**PROBLEM REQUIREMENTS:** Beginning with the first line, transcribe the entries below exactly through the line containing "the R3m structure", inclusive.

===== GIVEN RECORDS

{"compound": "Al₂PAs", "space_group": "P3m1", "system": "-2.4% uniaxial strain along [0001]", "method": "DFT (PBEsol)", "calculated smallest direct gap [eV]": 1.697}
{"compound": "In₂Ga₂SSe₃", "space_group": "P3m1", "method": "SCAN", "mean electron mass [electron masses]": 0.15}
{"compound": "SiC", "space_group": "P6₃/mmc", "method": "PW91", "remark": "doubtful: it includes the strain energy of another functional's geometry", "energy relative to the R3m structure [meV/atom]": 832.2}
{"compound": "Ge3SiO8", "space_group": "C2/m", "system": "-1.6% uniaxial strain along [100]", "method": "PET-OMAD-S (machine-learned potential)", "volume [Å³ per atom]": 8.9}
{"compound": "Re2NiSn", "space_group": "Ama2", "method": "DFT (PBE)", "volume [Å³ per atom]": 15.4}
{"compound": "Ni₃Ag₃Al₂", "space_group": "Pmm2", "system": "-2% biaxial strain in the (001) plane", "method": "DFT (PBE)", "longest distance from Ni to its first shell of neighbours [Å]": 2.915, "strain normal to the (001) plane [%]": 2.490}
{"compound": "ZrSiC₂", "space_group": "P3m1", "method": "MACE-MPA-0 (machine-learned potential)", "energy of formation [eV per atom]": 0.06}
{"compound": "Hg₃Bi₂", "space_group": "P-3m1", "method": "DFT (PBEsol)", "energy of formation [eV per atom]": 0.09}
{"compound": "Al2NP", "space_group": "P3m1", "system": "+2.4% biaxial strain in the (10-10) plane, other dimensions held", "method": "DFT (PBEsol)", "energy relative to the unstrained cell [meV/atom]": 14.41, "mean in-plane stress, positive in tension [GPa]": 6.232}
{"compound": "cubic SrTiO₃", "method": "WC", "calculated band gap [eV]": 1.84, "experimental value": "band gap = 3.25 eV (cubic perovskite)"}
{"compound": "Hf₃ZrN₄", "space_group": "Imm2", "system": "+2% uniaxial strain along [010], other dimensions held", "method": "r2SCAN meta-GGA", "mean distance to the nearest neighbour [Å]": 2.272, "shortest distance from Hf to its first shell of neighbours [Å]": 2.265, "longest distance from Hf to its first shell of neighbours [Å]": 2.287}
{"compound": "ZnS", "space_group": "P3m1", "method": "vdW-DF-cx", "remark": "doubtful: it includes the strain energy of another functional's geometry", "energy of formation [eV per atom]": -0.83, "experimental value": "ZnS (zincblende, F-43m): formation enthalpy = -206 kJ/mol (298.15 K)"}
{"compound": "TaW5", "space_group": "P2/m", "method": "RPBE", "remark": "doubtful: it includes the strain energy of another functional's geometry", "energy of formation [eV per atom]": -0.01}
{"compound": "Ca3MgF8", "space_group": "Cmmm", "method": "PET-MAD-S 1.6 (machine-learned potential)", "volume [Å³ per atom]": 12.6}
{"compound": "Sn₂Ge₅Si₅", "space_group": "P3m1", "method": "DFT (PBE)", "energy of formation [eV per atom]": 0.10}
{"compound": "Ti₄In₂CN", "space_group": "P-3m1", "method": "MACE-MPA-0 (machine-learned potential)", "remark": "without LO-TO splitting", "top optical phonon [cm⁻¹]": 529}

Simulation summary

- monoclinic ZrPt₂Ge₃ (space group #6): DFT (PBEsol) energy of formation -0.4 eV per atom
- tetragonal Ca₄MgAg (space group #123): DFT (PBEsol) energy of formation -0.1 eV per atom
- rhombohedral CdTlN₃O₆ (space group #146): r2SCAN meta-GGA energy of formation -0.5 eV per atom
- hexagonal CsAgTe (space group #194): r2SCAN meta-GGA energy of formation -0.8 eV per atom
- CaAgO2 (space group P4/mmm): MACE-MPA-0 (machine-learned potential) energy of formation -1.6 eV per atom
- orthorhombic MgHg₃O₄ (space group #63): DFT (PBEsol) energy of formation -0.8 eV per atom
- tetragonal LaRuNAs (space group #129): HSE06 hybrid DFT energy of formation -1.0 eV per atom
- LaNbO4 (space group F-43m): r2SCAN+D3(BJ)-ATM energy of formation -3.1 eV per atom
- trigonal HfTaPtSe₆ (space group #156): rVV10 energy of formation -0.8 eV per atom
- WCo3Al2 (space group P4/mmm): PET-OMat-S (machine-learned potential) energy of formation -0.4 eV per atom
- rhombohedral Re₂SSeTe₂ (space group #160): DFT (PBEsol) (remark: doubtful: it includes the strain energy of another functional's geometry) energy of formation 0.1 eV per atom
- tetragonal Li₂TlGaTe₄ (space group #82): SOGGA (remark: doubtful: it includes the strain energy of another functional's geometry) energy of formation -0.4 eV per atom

==========

**ANSWER TO THIS TASK:**
{"compound": "Al₂PAs", "space_group": "P3m1", "system": "-2.4% uniaxial strain along [0001]", "method": "DFT (PBEsol)", "calculated smallest direct gap [eV]": 1.697}
{"compound": "In₂Ga₂SSe₃", "space_group": "P3m1", "method": "SCAN", "mean electron mass [electron masses]": 0.15}
{"compound": "SiC", "space_group": "P6₃/mmc", "method": "PW91", "remark": "doubtful: it includes the strain energy of another functional's geometry", "energy relative to the R3m structure [meV/atom]": 832.2}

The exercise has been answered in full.